# Your task:
Look below for the line that contains "Al6GaAs7 (R3m); LDA;", then copy it and each following line exactly, through and including the line that contains "Ir2Mn (Cmmm), uniaxially".

# Extracted material:
Computed values

Formula  Symmetry  System  Method  Remark  Surface energy [J/m2]  lab value
monoclinic gallium oxide (100)  -  5.9 Å film  MACE-MPA-0 (machine-learned potential)  -  0.39  -
Au  Fm-3m  (001) surface, 10.4 Å film  DFT (PBEsol)  -  1.18  Au (fcc, Fm-3m): mean surface energy 1.4 J/m² (solid surface tension)
β-zinc diphosphide (001)  P21/c  11.2 Å film  DFT (PBE)  -  0.67  -
CoNiCu2 (100)  I-4m2  5.3 Å film  SevenNet-0 (machine-learned potential)  -  1.68  -
titanium monosilicide (TiSi)  Cmmm  (100) facet, 10.9 Å film  DFT (PBEsol)  -  1.73  -
SrInAl2Sb  P3m1  (11-20) surface, 4.5 Å film  MACE-MPA-0 (machine-learned potential)  -  0.46  -
beta-copper(I) chloride (11-20)  -  5.6 Å film  DFT-LDA  -  0.14  -
GeSiCSn  R3m  (11-20) surface, 5.6 Å film  DFT (PBEsol)  -  1.24  -
CoNi2Si6  I4/mmm  (100) surface, 7.6 Å film  DFT (PBE)  doubtful: it includes the strain energy of another functional's geometry  1.40  -
aluminum tantalate (AlTaO4)  C2/m  (110) facet, 10.9 Å film  PET-OMat-S (machine-learned potential)  -  0.87  -
beta-AuSe  C2/m  (010) surface, 3.8 Å film  r2SCAN meta-GGA  doubtful: it includes the strain energy of another functional's geometry  0.64  -
In3GaP4 (11-20)  R3m  6.1 Å film  PET-OMat-S (machine-learned potential)  -  0.62  -
Cd2SeTe (11-20)  P3m1  9.1 Å film  DFT (PBE)  -  0.17  -
Ni2PAs (11-20)  P-6m2  3.5 Å film  PET-OMat-S (machine-learned potential)  -  0.60  -
thortveitite-type cadmium pyrovanadate (110)  -  16.3 Å film  PET-OMat-S (machine-learned potential)  -  0.36  -
Ti2CuAl (110)  Pmmm  4.6 Å film  EAM (force field)  -  1.23  -
zirconia (ZrO2)  P42/nmc  (101) facet, 11.8 Å film  rigid-ion Morse (force field)  doubtful: this method may have relaxed the cell to another structure than the given one  1.58  ZrO2 (tetragonal, P42/nmc): mean surface energy 0.9 J/m² (powder, nanostructure, surface enthalpy, nanocrystalline, area from XRD crystallite size, oxide melt solution calorimetry)
β-silicon nitride (0001)  P63/m  7.3 Å film  SCAN  doubtful: it includes the strain energy of another functional's geometry  3.06  Si3N4 (phase not stated): mean surface energy 1.8 J/m² (clean powder surface)
CaZnF4 (001)  I41/a  11.0 Å film  DFT (PBEsol)  -  0.48  -
RuNiCu3 (110)  I4mm  3.6 Å film  MACE-MPA-0 (machine-learned potential)  -  1.67  -
MgIn  P4/mmm  (110) surface, 18.3 Å film  WC  doubtful: it includes the strain energy of another functional's geometry  0.66  -
Mn2FeNi (110)  P4/mmm  4.0 Å film  MEAM (force field)  -  1.48  -
zinc metasilicate (ZnSiO3)  C2/m  (001) facet, 11.0 Å film  DFT (PBE)  doubtful: it includes the strain energy of another functional's geometry  0.64  -
β-brass (CuZn)  Pm-3m  (110) facet, 6.3 Å film  DFT (PBE)  -  1.07  -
Simulation summary

## Ca2Ni3CuSi2 (P3m1), (11-20) surface, 4.0 Å film
PET-OMat-S (machine-learned potential) results
surface energy: 1.25 J/m^2

## VWAsP (010) surface (Pmn21, no. 31), 17.1 Å film
rMS-RPBEl results
remark: doubtful: it includes the strain energy of another functional's geometry
surface energy: 2.02 J/m^2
Computed values

MgCdZn3Te5 [R3m], (11-20) surface, 6.6 Å film | DFT-PBEsol | electron affinity: 3.7 eV
orthorhombic GaAlBAs3 [Imm2], (010)-oriented surface, thickness t = 11.3 Å | DFT (r2SCAN) | electron affinity: 4.5 eV
HgTlCl, (100) film, ~9 Å thick, indexed on the ordered crystal's axes, outermost Cl replaced by Br | DFT (r2SCAN) | electron affinity: 3.6 eV
tetragonal CaAg2SnS4 [I-42m], (100)-oriented surface, thickness t = 6.1 Å | r2SCAN+D3(BJ)-ATM | electron affinity: 3.6 eV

Simulation summary

[transition-state theory on optB88-vdW//r2SCAN+rVV10] methylated amorphous SiO2 with 2.8 Si-CH3/nm² and 1.4 OH/nm² (model of SiOCH), (2,4-dimethylpentadienyl)(ethylcyclopentadienyl)ruthenium adsorbed on a full inhibitor layer of butylphosphonic acid (bound by BuPO3H2 + OH* → PC4H10O3* + H2O; 0.7 per nm²), 1.45 nm² supercell, gas pressure 10 Pa (remark: not checked against measurements; one patch of a glass that a learned potential made; the slab may have a lower form; with estimated vibrations): log10 of the equilibrium fractional coverage by the intact molecule, ignoring reactions (250 °C) = -5.0
[RPBE//r2SCAN+rVV10] Si(111):Cl, reaction GeH4(g) + Cl* → H* + GeH3Cl(g) (exchange with a surface group; the two bonds swap partners) at a surface Si atom, 1.15 nm² slab cell (remark: not checked against measurements): adsorption energy before reaction (negative if bound) = 0.07 eV, reaction energy (from the separated reactants to the separated products) = -0.07 eV, reaction energy (from the separated reactants to the adsorbed products, before desorption) = 0.03 eV, desorption energy of the gaseous product = -0.10 eV
[HSE06 + Boltzmann transport with a constant mean free path] Li2AgSn [F-43m], r2SCAN structure (remark: not checked against measurements): transverse orbital magnetoresistance Δρ/ρ (averaged over three axes, with field times mean free path at 100 T nm) = 0.63 %, transverse orbital magnetoresistance Δρ/ρ (averaged over three axes, with field times mean free path at 1000 T nm) = 22 %, longitudinal orbital magnetoresistance Δρ/ρ (averaged over three axes, with field times mean free path at 100 T nm) = 0.56 %, longitudinal orbital magnetoresistance Δρ/ρ (averaged over three axes, with field times mean free path at 1000 T nm) = 17 %
[scalar-relativistic MP2] pair of neutral Na and Hf atoms in vacuum, b = 0 trajectory on the lowest electronic state found, as a function of relative translational energy (remark: not checked against measurements; lacks spin-orbit coupling, which matters here): distance of closest approach (at 3 eV) = 2.008 Å, distance of closest approach (at 10 eV) = 1.584 Å, distance of closest approach (at 30 eV) = 1.285 Å, distance of closest approach (at 100 eV) = 0.977 Å
[hybrid DFT (HSE06)] InGaZnO4 [P2/m], point defect Mn_Ga, Ga and Zn ordered in rows, charge +2, spin 1, about Cs symmetry, nucleus: Ga with 5 O at 1.85 to 2.09 Å, 3.35 Å from the atom with the most spin, mean of 2 alike (remark: the isotropic part lacks core polarization): principal ⁶⁹Ga hyperfine value (smallest in size) = 12.4 MHz, principal ⁶⁹Ga hyperfine value (middle in size) = 12.8 MHz, principal ⁶⁹Ga hyperfine value (largest in size) = 14.3 MHz
[r2SCAN+rVV10 on rescaled PBEsol geometries] MoSi2, [1-11] step on the (110) surface, C11b structure, unreconstructed, one layer high, from the vicinal (3 2 -1) surface with terraces 9.8 Å wide, third lowest-energy edge termination in PBEsol at midway chemical potentials, whose least coordinated atom is Mo with 5 neighbours, with 1 fewer Si atom per period than the crystal and its terraces would have (remark: this method missed its lab check): step formation energy per period (chemical potentials midway between the pure elements' limits) = 1559 meV, step formation energy per length (chemical potentials midway between the pure elements' limits) = 345.4 meV/Å, step formation energy per period (Mo-rich, at pure Mo's chemical potential) = 1192 meV, step formation energy per period (Si-rich, at pure Si's chemical potential) = 1927 meV
[RPBE] S solute at the Σ3 (111)[1-10] STGB in fcc Rh, 1 solute atom per 0.75 nm² (remark: only its sign in r2SCAN was checked against measurements): Rice-Wang change in the work of separation per solute atom (negative if embrittling) (solute left where the cleavage finds it) = -2.06 eV
[DFT (r2SCAN)] ZrB2 [P6/mmm], AlB2 prototype, fully relaxed shear in the (11-22)[-1-123] slip system: strain energy (at 42% shear strain) = 794.8 meV/atom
Calculated properties

Within r2SCAN+U, CrNbMo2O10 in P4/n is found to have a bulk modulus B of 54 GPa.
DFT results

HgZn2Rb3Cs3Te3 (Imm2); PBEsol; formation energy: -0.6 eV/atom
LaPtIn3 (I4mm), +2% biaxial strain in the (001) plane; HSE06; density of states within about 0.2 eV of the Fermi level: 0.379 states/eV per atom; energy relative to the unstrained cell: 4.110 meV/atom; mean in-plane stress, positive in tension: 1.255 GPa
PtNiY2C (P4/mmm); HSE06; volume: 18 Å³/atom
Bi3Ga4Sb (P-43m); PET-MAD-S 1.6 (machine-learned potential); volume: 31 Å³/atom
VBi2O5 (Cmc21); LDA; density of states within about 0.4 eV of the Fermi level: 0.340 states/eV per atom; spin polarisation near the Fermi level: 19.68 %; largest spin moment on one atom: 0.395 μB
SnPbSSe (P2/m), uniaxially strained by -0.5% along [100]; PET-OMat-S (machine-learned potential) (remark: without LO-TO splitting); highest zone-center phonon frequency: 195 cm-1
lead selenide (PbSe) (P21/m), at a pressure of 1.5 GPa; r2SCAN (remark: without LO-TO splitting); highest zone-center phonon frequency: 166 cm-1
Sr4N2ClI (R-3m); PBEsol (remark: doubtful); hole mass (harmonic mean over directions): 2.346 m_e
ZnCu2SiSe2Te2 (C2); PET-OMat-S (machine-learned potential); volume: 24 Å³/atom
HgCd5Se4Te2 (P3m1); PBEsol; volume: 30 Å³/atom
potassium hexafluorotantalate (KTaF6) (Fm-3m); r2SCAN (remark: doubtful); mean electron effective mass: 8.00 m_e
NbIn3Te2 (I4/mmm), fixed In3SbTe2 cell; MACE-MPA-0 (machine-learned potential) (remark: without LO-TO splitting); highest zone-center phonon frequency: 168 cm-1
Al6GaAs7 (R3m); LDA; formation energy: -0.5 eV/atom
Zn5Cd2STe6 (R3m); PBEsol (remark: doubtful: the gap is so narrow that the bands may be inverted); mean electron effective mass: 0.08 m_e
TiV3 (Cmcm); r2SCAN; volume: 14 Å³/atom
AlNbO4 (I-4m2), -2% biaxial strain in the (001) plane; M08-HX; calculated band gap: 6.2 eV
CaSr2Sb2 (Cmc21); HSE06; calculated smallest direct gap: 1.873 eV
GaMg7 (Fm-3m); PBEsol; formation energy: 0.0 eV/atom
Ir2Mn (Cmmm), uniaxially strained by +1.2% along [010]; PBEsol; volume: 13 Å³/atom
Al5In2Sb7 (I-4m2); PET-OMat-S+D3(BJ) (machine-learned potential) (remark: without LO-TO splitting); highest zone-center phonon frequency: 334 cm-1
Pb3CdTe4 (Pmm2); SCAN; volume: 33 Å³/atom
Cd2MgTe3 (P3m1); HSE06; calculated band gap: 1.9 eV
NbTaHf2C4 (I4/mmm); PBEsol; density of states within about 0.2 eV of the Fermi level: 0.289 states/eV per atom; shear modulus (Hill average): 211.6 GPa; Young's modulus (Hill average): 510.9 GPa; elastic constant C11: 640.2 GPa; elastic constant C12: 111.8 GPa; elastic constant C13: 118.3 GPa
Hf3MgN (Pm-3m); PBEsol; lowest optical phonon at the zone centre (negative if imaginary): 131.2 cm⁻¹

Calculated properties

According to r2SCAN+rVV10, CsAgMgS2 (space group Cmme) has an energy separation ΔE to the next valence band of 0.65 eV.
At the r²SCAN level, V₂AuC (space group R3̄m) shows an unscreened Drude ħω_p of 4.43 eV, a minimum principal-axis bare plasma energy ħω_p,min of 3.48 eV, an energy of the lowest plasmon mode of 11.96 eV, a −ε1/ε2 at 633 nm of 0.09, an absorptance averaged over the solar spectrum in the opaque limit of 40 % and a luminous transmittance T_lum for a 10 nm thin film of 19 %.
According to r²SCAN, Ca₃Ni₂Ga₃ (space group Cmcm) has an imaginary part of the dielectric constant due to interband transitions at 3 eV of 7.2 and an imaginary part of the dielectric constant due to interband transitions at 5 eV of 3.8.
According to r²SCAN, HfRh₃Ga₂ (space group P3̄m1) has an atomic volume of 15 Å³/atom.
According to r2SCAN+rVV10 shifted to the HSE06 gap, C₁₈H₂₀N₂Se₂ (space group P1̄) has a n(0) of 1.91, an optical permittivity ε_opt of 3.66, a refractive index n (λ = 589 nm) of 2.00, a double refraction at long wavelengths of 0.520, a Δn(589 nm) of 0.615 and an Abbe number (νd) of 12.
At the r²SCAN level, Hf2PbC (space group P63/mmc) shows a C11 of 258 GPa, a C12 of 83.9 GPa, a C13 of 71.0 GPa, a C33 of 243 GPa and a C44 of 76.4 GPa.
According to r²SCAN, Mg₂InN (space group P6₃/mmc) has an electronic density of states at the Fermi level N(EF) of 0.26 per eV per atom.
According to r2SCAN+rVV10, C16H8N6 (space group P21/c) has an effective electron mass along a* of 2.0 m₀, a conduction-band effective mass along b of 37 m₀ and an electron effective mass along [001] of 49 m₀.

First-principles data

GGA-PBE predicts that the (0 1 0) surface plane of ordered Cd$_{0.5}$Zn$_{0.5}$O in Pmc2$_1$ (film thickness 6.1 Å) has an average nearest-neighbor distance ⟨d$_{NN}$⟩ of 1.996 Å, a geometric slab thickness excluding atomic radii of 4.069 Å and a shortest interatomic distance d$_{min}$ of 1.943 Å.
PBE+D3(BJ) gives a two-dimensional (2D) nanosheet of SnHgSeTe in R3m (number of layers: 2) a computed electronic band gap of 0.00 eV.
GGA-PBE predicts that a (001) film of Sc2InN3 (about 10 Å thick ({110} on the underlying cubic axes), with Y for the outermost Sc) has a CBM depth below vacuum of 2.29 eV.
HSE gives Tl$_2$O in R$\bar{3}$m a computed direct band gap of 1.159 eV.
MACE-MPA-0 (machine-learned potential) gives the (11-20) surface of KTiSe2 in R3m (3.7 Å film) a specific surface energy of 0.16 J m⁻².
GGA-PBEsol predicts that rutile RhO$_2$ has a density of states within about 0.2 eV of the Fermi energy of 0.646 states/eV per atom.
HSE gives Si$_3$Ge$_2$Sn in P3m1 a computed width of the largest electronic gap close to E$_F$ of 0.695 eV and a computed energy separation between the highest filled and lowest empty states of 0.695 eV.
As measured, bulk YNbO4 (C2/c) has a band gap of 4.1 eV. GGA-PBEsol gives the (0 0 1) surface plane of YNbO$_4$ in P2/c (film thickness 7.9 Å) a computed electronic band gap of 3.64 eV.
GGA-PBE predicts that NbTi$_7$Si$_8$ in Pmmm has a unit-cell parameter a of 4.288 Å, a b of 7.237 Å and a length of lattice vector c of 7.610 Å.
r2SCAN+D4 gives the (0 1 0) surface plane of Li$_3$Al$_2$GaO$_6$ in C2/m (film thickness 4.3 Å) a specific surface energy of 2.54 J m⁻².
r²SCAN gives zinc-blende SnC in F-43m (remark: doubtful: it includes the strain energy of another functional's geometry) an E$_f$ of 0.69 eV atom⁻¹.
GGA-PBEsol gives the Bi$_\text{Zn}$ defect in ZnWO$_4$ in P2/c (on 1 of 4 sublattice sites) a net spin magnetisation per cell of 0.970 μB and a largest atomic spin magnetic moment of 0.231 μB.
GGA-PBE predicts that Pt3In5Ga in I-4m2 has a density of states within about 0.2 eV of the Fermi energy of 0.423 states/eV per atom.
PET-OMat-S (machine-learned potential) predicts that TiSnSe4 in P2/m (remark: doubtful: it includes the strain energy of another functional's geometry) has an E$_f$ of -0.66 eV atom⁻¹.
GGA-PBEsol predicts that ordered Si$_{0.5}$Sn$_{0.125}$Ge$_{0.375}$ in Pm$\bar{3}$m has a cell volume per atom of 18.6 Å3/atom.
revPBE+D3(BJ) gives a neutral F vacancy (1-fold site) in BiF5 in I4/m (24-atom cell) a computed width of the largest electronic gap close to E$_F$ of 3.441 eV and a computed energy separation between the highest filled and lowest empty states of 0.367 eV.
GGA-PBEsol predicts that a sheet of MoO3 has a CBM depth below vacuum of 6.63 eV.
r²SCAN predicts that the (0 0 1) surface plane of Pt$_3$Ag$_2$ in C2/m (film thickness 4.5 Å) has a density of states within about 0.2 eV of the Fermi energy of 0.827 states/eV per atom.
r²SCAN gives KNa$_2$SbS$_4$ in I$\bar{4}$2m a ⟨ε$_∞$⟩ of 4.050, a n$_∞$ (orientational average) of 2.012 and a n$_e$ − n$_o$ of -0.010.
GGA-PBEsol gives the (0 0 1) surface plane of tetragonal Mn$_2$As in P4/nmm (film thickness 19.0 Å) a WF of 3.64 eV.
GGA-PBEsol predicts that the Va$_\text{Al}^{×}$ defect (site 2 of 3) in ScGaAl$_6$N$_8$ in C2/m (48 atoms per supercell) has a largest atomic spin magnetic moment of 0.143 μB.
GGA-PBE gives the (10$\bar{1}$0) surface plane of ZrTi$_2$N$_3$ in P$\bar{3}$m1 (film thickness 8.0 Å) a WF of 4.02 eV.
GGA-PBE gives the (0001) surface plane of α-Rh$_2$O$_3$ (film thickness 6.9 Å) a valence band maximum below the vacuum level of 4.86 eV.
HSE predicts that a sheet of In2SeS (remark: doubtful) has a valence band maximum below the vacuum level of 6.76 eV.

* Sc4BiTe3 (Cmmm): DFT (LDA) mean atomic volume 24.2 Å³ per atom
* La3Ga (P63/mmc), Si substituting for Ga, 1 in 6: WC N(E) within ~0.4 eV of EF 1.085 states/eV per atom
* ZnCdMg2S4 (I-42m, no. 121), copper incorporated on the cadmium sublattice (CuCd), site fraction 1/4: hybrid DFT (HSE06) theoretical largest energy gap near the Fermi level 1.987 eV, theoretical gap between the highest occupied and lowest unoccupied levels 1.365 eV, total magnetization of the cell 1 Bohr magnetons, max. atomic spin moment ms 0.573 Bohr magnetons
* TlRuOCl4, 2D sheet: DFT-PBEsol N(E) within ~0.4 eV of EF 0.434 states/eV per atom
* Cu2ScYO2TeSe (Imm2, no. 44): DFT-PBEsol mean atomic volume 16.2 Å³ per atom
* Ni4Co2Zr (I4/mmm, no. 139), (101)-oriented surface, thickness t = 7.3 Å: DFT (r2SCAN) (remark: doubtful: it includes the strain energy of another functional's geometry) specific surface energy 2.39 J/m^2
* rhombohedral barium bismuth oxide, hafnium incorporated on the barium sublattice (HfBa), site fraction 1/8: DFT-PBEsol N(E) within ~0.4 eV of EF 0.144 states/eV per atom
* Mn2YGe2 (I4/mmm, no. 139), (100)-oriented surface, thickness t = 7.8 Å: DFT-PBEsol electron work function 4.26 eV
* Co5Ti (Cmmm, no. 65), (100)-oriented surface, thickness t = 7.0 Å: DFT (r2SCAN) (remark: doubtful) average nearest-neighbor distance ⟨dNN⟩ 2.431 angstrom, z_max − z_min of the slab's atomic positions 5.420 angstrom, closest atom–atom distance 2.390 angstrom
* AlAu3Sr2 (Pmm2, no. 25): PET-OMAD-S (machine-learned potential) mean atomic volume 24.7 Å³ per atom
* Au4Ag3Sn2 (C2/m), (100) surface, 17.5 Å film: DFT-PBEsol electron work function 4.43 eV
* zinc metasilicate (Pnma, no. 62), (100)-oriented surface, thickness t = 9.8 Å: SevenNet-l3i5 (machine-learned potential) specific surface energy 0.76 J/m^2
* MoW3S6Te2 (P-6m2, no. 187), neutral molybdenum on the tellurium site (MoTe), 36 atoms per supercell: rev-vdW-DF2 (remark: doubtful: the moment doesn't fit the electron count, so bands are partly filled on this k-mesh) total magnetization of the cell 1.642 Bohr magnetons, max. atomic spin moment ms 0.739 Bohr magnetons
* BaSr3TiCoO8 (Amm2): PET-OMat-S (machine-learned potential) mean atomic volume 13.9 Å³ per atom
* Al2NiCoIr2Zr2 (P-4m2, no. 115), neutral vacant zirconium site (VZr), vs. pure elements, 32 atoms/cell: PET-OMat-S (machine-learned potential) formation enthalpy 2.86 eV
* CuRh2Mo (I4/mmm, no. 139): MACE-MPA-0 (machine-learned potential) E_f -0.14 eV/atom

# Task result:
Al6GaAs7 (R3m); LDA; formation energy: -0.5 eV/atom
Zn5Cd2STe6 (R3m); PBEsol (remark: doubtful: the gap is so narrow that the bands may be inverted); mean electron effective mass: 0.08 m_e
TiV3 (Cmcm); r2SCAN; volume: 14 Å³/atom
AlNbO4 (I-4m2), -2% biaxial strain in the (001) plane; M08-HX; calculated band gap: 6.2 eV
CaSr2Sb2 (Cmc21); HSE06; calculated smallest direct gap: 1.873 eV
GaMg7 (Fm-3m); PBEsol; formation energy: 0.0 eV/atom
Ir2Mn (Cmmm), uniaxially strained by +1.2% along [010]; PBEsol; volume: 13 Å³/atom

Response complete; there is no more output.